From the entries below, please output exactly the lines starting at the one containing "Within ML-r²SCAN+rVV10, Te2O5(100)" and ending at the one containing "Within ML-r²SCAN+rVV10, BaTiO3(100)", both included.

-- Dataset records follows --

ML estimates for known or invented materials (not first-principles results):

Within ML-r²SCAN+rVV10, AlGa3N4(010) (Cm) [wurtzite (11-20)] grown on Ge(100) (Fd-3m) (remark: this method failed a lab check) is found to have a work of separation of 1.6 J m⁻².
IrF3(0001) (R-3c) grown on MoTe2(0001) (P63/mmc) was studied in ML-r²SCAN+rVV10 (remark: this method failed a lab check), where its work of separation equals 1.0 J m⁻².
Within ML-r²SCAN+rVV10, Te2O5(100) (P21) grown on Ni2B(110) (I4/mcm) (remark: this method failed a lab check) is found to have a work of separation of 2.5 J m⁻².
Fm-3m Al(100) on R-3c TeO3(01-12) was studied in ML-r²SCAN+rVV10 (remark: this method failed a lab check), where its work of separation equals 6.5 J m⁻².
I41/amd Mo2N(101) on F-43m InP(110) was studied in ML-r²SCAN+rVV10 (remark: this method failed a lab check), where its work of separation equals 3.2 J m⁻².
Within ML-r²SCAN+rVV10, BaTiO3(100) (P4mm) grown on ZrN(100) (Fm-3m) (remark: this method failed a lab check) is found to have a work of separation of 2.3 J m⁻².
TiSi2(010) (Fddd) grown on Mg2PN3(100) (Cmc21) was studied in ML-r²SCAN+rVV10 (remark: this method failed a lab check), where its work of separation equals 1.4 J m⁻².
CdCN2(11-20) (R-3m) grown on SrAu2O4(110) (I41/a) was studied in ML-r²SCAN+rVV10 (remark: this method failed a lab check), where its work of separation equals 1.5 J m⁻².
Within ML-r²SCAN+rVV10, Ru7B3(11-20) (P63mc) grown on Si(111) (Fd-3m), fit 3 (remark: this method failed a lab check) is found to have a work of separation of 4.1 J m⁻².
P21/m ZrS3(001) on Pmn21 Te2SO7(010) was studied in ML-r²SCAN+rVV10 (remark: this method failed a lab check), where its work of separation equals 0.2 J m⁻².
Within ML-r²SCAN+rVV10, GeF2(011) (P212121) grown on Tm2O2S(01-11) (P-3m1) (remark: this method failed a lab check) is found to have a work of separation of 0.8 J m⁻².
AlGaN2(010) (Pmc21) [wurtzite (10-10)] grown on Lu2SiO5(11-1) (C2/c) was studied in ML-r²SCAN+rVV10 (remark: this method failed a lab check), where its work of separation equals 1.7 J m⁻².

-- Dataset records concluded --

◆ Problem solution ◆
Within ML-r²SCAN+rVV10, Te2O5(100) (P21) grown on Ni2B(110) (I4/mcm) (remark: this method failed a lab check) is found to have a work of separation of 2.5 J m⁻².
Fm-3m Al(100) on R-3c TeO3(01-12) was studied in ML-r²SCAN+rVV10 (remark: this method failed a lab check), where its work of separation equals 6.5 J m⁻².
I41/amd Mo2N(101) on F-43m InP(110) was studied in ML-r²SCAN+rVV10 (remark: this method failed a lab check), where its work of separation equals 3.2 J m⁻².
Within ML-r²SCAN+rVV10, BaTiO3(100) (P4mm) grown on ZrN(100) (Fm-3m) (remark: this method failed a lab check) is found to have a work of separation of 2.3 J m⁻².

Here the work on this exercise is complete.